Directions for this task :: Could you say how many lines in the records include "where"? Please give the number by itself.

Data ::
Estimates from a network trained on simulations for real and hypothetical materials (not first-principles results)

NaSrI2Br [Pnma] was studied in ML-r²SCAN, where its estimated bandgap equals 4.5 eV.

La<sub>2</sub>Cu<sub>4</sub>Pt<sub>2</sub>Au<sub>3</sub> [#174] was studied in ML-r²SCAN, where its estimated bandgap equals 0.0 eV.

Within ML-r²SCAN, La3Mg9Mn2 [Immm] is found to have an estimated bandgap of 0.0 eV.

Within ML-r²SCAN, BaCa<sub>4</sub>Os<sub>2</sub>InGe [#160] is found to have an estimated bandgap of 0.0 eV.

Within ML-r²SCAN, ScPdAg<sub>2</sub> [#139] is found to have an estimated bandgap of 0.0 eV.

Within ML-r²SCAN, Sc<sub>8</sub>Al<sub>9</sub>FeIr<sub>2</sub>Rh<sub>4</sub> [#22] is found to have an estimated bandgap of 0.0 eV.

Within ML-r2SCAN+rVV10, K<sub>4</sub>ZnTe<sub>2</sub> [#74] is found to have an estimated bandgap of 1.4 eV.

CrCo2SiAs2S9 [C2] was studied in ML-r2SCANh, where its estimated bandgap equals 1.4 eV.

HfGe<sub>3</sub>Se [#176] was studied in ML-r²SCAN, where its estimated bandgap equals 0.0 eV.

Within ML-r²SCAN, Ga<sub>2</sub>Re<sub>3</sub>Si<sub>2</sub> [#8] is found to have an estimated bandgap of 0.0 eV.

PrMnGa4B6 [P4/mmm] was studied in ML-r²SCAN (remark: 4f levels left out), where its estimated bandgap equals 0.0 eV.

Within ML-r²SCAN, Ag2SeP2 [Cmcm] is found to have an estimated bandgap of 0.1 eV.

Ca<sub>4</sub>Al<sub>3</sub>Cu<sub>3</sub>O<sub>6</sub> [#121] was studied in ML-r²SCAN, where its estimated bandgap equals 0.0 eV.

Within ML-r²SCAN, SrVRhAs<sub>2</sub> [#119] is found to have an estimated bandgap of 0.0 eV.

Within ML-r2SCAN+rVV10, Ba<sub>3</sub>S<sub>2</sub>Te [#164] is found to have an estimated bandgap of 1.9 eV.

Rb<sub>2</sub>CdI<sub>2</sub>Cl<sub>2</sub> [#40] was studied in ML-r2SCAN+rVV10, where its estimated bandgap equals 3.7 eV.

Answer to this problem :: 7